Print, in exact form, the lines below from the one containing "Ho 7.585 7.215 6.417" through the one containing "S 1.864 1.426 0.051", and omit all others.

Records shown
++++++++

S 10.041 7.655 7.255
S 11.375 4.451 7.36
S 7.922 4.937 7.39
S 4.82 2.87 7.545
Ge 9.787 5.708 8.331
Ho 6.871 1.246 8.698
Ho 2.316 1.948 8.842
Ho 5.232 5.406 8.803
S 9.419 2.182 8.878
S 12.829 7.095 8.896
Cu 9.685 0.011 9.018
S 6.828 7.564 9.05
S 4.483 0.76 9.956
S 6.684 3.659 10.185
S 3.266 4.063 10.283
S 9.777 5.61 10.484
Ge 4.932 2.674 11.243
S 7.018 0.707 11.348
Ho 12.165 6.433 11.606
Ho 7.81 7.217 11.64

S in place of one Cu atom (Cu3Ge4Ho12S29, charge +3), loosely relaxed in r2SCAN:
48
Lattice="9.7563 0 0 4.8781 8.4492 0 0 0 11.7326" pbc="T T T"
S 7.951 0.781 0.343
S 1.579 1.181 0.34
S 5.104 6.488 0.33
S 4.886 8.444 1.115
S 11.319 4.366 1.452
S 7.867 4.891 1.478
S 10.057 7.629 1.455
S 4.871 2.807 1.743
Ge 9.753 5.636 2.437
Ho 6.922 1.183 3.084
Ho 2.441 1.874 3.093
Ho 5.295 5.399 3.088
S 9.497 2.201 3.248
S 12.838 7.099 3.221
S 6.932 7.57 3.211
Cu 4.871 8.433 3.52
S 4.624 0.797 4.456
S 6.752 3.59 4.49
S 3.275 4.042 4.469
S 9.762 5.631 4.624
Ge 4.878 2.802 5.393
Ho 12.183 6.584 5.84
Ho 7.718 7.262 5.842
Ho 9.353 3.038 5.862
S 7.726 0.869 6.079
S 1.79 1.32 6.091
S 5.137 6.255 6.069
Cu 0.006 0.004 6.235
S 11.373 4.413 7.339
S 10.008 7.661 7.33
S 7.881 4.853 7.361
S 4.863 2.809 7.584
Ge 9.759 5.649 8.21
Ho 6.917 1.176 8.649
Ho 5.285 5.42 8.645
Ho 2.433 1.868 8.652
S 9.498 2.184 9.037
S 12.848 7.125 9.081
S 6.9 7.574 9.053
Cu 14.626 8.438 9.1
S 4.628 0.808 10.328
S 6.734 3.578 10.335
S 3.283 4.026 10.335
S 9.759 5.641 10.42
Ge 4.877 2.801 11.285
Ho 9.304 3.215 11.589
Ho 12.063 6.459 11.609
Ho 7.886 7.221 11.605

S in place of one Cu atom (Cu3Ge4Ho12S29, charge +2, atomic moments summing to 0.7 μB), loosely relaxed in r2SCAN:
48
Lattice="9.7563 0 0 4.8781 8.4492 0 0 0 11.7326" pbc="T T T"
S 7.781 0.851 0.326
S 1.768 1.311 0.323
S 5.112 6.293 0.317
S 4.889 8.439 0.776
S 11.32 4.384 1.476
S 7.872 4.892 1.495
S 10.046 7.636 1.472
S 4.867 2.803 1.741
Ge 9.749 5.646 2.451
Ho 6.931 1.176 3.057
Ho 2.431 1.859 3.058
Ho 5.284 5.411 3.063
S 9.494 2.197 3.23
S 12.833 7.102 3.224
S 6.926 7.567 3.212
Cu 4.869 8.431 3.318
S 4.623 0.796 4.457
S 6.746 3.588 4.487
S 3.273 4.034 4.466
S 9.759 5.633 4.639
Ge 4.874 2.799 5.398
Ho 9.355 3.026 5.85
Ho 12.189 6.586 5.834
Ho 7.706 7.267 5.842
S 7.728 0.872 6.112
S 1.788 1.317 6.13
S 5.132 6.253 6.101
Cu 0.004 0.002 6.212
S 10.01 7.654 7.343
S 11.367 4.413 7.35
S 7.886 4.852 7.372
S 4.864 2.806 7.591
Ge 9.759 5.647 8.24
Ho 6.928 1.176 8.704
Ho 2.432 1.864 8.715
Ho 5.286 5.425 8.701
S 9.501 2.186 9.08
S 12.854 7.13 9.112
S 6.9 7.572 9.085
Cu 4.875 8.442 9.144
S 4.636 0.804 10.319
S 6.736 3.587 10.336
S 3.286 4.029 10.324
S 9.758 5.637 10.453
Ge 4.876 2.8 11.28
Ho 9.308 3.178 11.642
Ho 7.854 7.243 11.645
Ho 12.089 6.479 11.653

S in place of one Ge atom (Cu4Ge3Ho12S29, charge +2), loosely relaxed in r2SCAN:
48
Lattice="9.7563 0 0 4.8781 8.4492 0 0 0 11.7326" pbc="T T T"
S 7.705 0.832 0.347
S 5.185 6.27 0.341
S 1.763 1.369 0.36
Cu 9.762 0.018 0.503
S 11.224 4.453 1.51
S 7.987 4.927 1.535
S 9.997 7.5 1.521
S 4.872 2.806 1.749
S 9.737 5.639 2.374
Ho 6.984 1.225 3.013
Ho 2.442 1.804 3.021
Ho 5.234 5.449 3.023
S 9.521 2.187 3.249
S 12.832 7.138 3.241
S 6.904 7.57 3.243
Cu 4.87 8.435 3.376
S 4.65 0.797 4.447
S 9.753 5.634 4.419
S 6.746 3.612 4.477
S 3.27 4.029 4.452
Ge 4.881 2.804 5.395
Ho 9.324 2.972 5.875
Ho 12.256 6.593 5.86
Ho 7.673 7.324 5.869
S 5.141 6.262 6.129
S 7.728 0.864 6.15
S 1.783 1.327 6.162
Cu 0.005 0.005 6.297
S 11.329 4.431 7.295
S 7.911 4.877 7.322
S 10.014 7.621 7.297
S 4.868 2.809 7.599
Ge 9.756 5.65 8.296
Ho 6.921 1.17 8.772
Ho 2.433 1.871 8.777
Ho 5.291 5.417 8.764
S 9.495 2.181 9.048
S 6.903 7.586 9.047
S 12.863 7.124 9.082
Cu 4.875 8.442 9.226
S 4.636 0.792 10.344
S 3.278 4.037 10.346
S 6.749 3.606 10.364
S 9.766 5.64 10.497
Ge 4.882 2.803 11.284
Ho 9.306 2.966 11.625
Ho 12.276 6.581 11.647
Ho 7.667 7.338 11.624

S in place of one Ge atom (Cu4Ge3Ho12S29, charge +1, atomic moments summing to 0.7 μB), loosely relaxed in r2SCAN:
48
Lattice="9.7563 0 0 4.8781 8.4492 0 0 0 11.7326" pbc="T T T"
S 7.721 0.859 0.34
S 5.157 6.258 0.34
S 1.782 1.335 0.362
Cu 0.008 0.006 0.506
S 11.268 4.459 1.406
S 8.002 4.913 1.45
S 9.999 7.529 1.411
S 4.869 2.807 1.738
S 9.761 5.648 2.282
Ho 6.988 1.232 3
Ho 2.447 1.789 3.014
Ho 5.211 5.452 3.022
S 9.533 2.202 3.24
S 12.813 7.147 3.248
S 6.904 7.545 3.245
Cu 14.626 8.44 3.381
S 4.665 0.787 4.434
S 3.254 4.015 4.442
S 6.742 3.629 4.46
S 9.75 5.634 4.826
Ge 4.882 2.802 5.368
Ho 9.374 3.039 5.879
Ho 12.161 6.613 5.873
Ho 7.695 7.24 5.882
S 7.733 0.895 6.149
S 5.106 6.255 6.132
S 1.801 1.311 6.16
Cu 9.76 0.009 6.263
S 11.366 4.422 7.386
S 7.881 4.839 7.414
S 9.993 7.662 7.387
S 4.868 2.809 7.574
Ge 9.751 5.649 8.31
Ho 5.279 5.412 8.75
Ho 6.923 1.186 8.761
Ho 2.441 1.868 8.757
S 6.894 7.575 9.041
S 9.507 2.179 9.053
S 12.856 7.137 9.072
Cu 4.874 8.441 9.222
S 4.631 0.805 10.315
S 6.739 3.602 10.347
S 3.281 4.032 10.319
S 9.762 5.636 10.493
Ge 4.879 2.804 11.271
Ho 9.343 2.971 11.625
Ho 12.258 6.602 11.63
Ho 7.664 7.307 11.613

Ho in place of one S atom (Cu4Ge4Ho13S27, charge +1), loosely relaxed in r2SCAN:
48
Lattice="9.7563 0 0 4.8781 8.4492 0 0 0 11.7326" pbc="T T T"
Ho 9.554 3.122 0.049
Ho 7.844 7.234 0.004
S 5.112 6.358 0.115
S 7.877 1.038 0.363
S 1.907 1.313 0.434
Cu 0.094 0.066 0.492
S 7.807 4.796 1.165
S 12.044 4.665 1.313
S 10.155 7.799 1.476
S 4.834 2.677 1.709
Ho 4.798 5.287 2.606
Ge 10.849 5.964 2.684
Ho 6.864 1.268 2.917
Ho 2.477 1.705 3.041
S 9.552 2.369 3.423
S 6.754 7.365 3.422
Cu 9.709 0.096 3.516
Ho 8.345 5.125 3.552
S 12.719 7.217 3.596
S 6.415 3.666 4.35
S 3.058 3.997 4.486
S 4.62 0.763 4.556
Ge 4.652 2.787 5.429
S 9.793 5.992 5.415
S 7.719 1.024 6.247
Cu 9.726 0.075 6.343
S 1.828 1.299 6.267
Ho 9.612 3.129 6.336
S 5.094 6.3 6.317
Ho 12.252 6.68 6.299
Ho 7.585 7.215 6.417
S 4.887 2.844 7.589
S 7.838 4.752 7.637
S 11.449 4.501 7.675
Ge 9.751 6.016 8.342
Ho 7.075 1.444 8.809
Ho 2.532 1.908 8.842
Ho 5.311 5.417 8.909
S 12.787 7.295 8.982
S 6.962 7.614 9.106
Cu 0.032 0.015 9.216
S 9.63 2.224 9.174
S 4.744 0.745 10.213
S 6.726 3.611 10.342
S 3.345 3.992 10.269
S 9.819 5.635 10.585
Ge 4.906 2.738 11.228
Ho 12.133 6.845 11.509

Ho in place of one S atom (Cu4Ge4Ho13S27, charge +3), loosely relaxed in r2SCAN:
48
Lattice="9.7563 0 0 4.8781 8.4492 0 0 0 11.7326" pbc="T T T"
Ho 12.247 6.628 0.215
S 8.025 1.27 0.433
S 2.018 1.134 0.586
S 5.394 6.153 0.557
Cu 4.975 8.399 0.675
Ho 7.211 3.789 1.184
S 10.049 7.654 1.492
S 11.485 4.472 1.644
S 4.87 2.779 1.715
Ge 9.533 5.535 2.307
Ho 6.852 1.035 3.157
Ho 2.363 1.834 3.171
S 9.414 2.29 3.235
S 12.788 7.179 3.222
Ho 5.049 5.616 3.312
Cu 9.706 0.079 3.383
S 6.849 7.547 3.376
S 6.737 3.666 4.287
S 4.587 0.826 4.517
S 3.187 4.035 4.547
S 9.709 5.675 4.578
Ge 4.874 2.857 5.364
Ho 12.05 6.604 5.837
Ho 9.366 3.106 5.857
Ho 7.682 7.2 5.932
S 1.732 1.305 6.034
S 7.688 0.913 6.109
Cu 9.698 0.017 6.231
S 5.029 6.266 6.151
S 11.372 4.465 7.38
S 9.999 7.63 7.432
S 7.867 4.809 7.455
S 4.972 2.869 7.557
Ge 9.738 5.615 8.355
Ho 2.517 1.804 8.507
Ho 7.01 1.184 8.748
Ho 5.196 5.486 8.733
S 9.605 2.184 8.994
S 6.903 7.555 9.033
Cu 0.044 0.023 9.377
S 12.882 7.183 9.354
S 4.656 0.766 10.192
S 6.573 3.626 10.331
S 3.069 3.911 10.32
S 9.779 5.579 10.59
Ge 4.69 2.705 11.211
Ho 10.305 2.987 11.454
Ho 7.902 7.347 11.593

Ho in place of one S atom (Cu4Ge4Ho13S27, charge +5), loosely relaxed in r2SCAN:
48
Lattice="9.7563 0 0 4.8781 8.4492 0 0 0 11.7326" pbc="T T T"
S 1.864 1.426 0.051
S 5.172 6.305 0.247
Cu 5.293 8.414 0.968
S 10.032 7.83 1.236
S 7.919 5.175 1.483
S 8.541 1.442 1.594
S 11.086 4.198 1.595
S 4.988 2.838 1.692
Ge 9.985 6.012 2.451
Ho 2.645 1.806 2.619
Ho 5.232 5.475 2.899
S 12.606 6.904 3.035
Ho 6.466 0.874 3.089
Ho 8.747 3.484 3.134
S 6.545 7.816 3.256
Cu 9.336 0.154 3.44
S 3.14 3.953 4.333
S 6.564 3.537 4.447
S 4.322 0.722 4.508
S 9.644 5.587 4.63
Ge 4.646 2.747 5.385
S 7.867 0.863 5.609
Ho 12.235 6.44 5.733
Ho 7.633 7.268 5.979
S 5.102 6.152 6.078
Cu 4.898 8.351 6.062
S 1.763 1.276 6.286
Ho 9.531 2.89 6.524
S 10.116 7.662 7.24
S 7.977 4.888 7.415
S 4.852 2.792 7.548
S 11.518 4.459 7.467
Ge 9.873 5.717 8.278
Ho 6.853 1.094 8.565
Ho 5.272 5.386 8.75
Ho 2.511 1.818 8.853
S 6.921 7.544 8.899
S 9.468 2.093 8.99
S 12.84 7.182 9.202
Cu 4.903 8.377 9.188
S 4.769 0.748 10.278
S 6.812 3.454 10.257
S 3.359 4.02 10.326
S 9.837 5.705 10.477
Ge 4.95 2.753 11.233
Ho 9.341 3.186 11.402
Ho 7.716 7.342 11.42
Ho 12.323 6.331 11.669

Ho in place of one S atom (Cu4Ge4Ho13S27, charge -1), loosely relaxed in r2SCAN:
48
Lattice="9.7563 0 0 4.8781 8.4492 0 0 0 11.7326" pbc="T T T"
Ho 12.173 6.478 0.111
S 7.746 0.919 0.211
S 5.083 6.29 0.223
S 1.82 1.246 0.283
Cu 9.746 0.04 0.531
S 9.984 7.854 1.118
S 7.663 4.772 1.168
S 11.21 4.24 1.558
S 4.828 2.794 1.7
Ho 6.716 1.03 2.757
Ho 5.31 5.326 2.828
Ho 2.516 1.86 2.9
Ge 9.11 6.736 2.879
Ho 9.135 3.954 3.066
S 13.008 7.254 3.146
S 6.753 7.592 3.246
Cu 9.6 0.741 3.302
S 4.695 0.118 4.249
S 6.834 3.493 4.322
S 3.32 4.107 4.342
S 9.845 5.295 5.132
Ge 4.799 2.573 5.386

++++++++

Response to this task
Ho 7.585 7.215 6.417
S 4.887 2.844 7.589
S 7.838 4.752 7.637
S 11.449 4.501 7.675
Ge 9.751 6.016 8.342
Ho 7.075 1.444 8.809
Ho 2.532 1.908 8.842
Ho 5.311 5.417 8.909
S 12.787 7.295 8.982
S 6.962 7.614 9.106
Cu 0.032 0.015 9.216
S 9.63 2.224 9.174
S 4.744 0.745 10.213
S 6.726 3.611 10.342
S 3.345 3.992 10.269
S 9.819 5.635 10.585
Ge 4.906 2.738 11.228
Ho 12.133 6.845 11.509

Ho in place of one S atom (Cu4Ge4Ho13S27, charge +3), loosely relaxed in r2SCAN:
48
Lattice="9.7563 0 0 4.8781 8.4492 0 0 0 11.7326" pbc="T T T"
Ho 12.247 6.628 0.215
S 8.025 1.27 0.433
S 2.018 1.134 0.586
S 5.394 6.153 0.557
Cu 4.975 8.399 0.675
Ho 7.211 3.789 1.184
S 10.049 7.654 1.492
S 11.485 4.472 1.644
S 4.87 2.779 1.715
Ge 9.533 5.535 2.307
Ho 6.852 1.035 3.157
Ho 2.363 1.834 3.171
S 9.414 2.29 3.235
S 12.788 7.179 3.222
Ho 5.049 5.616 3.312
Cu 9.706 0.079 3.383
S 6.849 7.547 3.376
S 6.737 3.666 4.287
S 4.587 0.826 4.517
S 3.187 4.035 4.547
S 9.709 5.675 4.578
Ge 4.874 2.857 5.364
Ho 12.05 6.604 5.837
Ho 9.366 3.106 5.857
Ho 7.682 7.2 5.932
S 1.732 1.305 6.034
S 7.688 0.913 6.109
Cu 9.698 0.017 6.231
S 5.029 6.266 6.151
S 11.372 4.465 7.38
S 9.999 7.63 7.432
S 7.867 4.809 7.455
S 4.972 2.869 7.557
Ge 9.738 5.615 8.355
Ho 2.517 1.804 8.507
Ho 7.01 1.184 8.748
Ho 5.196 5.486 8.733
S 9.605 2.184 8.994
S 6.903 7.555 9.033
Cu 0.044 0.023 9.377
S 12.882 7.183 9.354
S 4.656 0.766 10.192
S 6.573 3.626 10.331
S 3.069 3.911 10.32
S 9.779 5.579 10.59
Ge 4.69 2.705 11.211
Ho 10.305 2.987 11.454
Ho 7.902 7.347 11.593

Ho in place of one S atom (Cu4Ge4Ho13S27, charge +5), loosely relaxed in r2SCAN:
48
Lattice="9.7563 0 0 4.8781 8.4492 0 0 0 11.7326" pbc="T T T"
S 1.864 1.426 0.051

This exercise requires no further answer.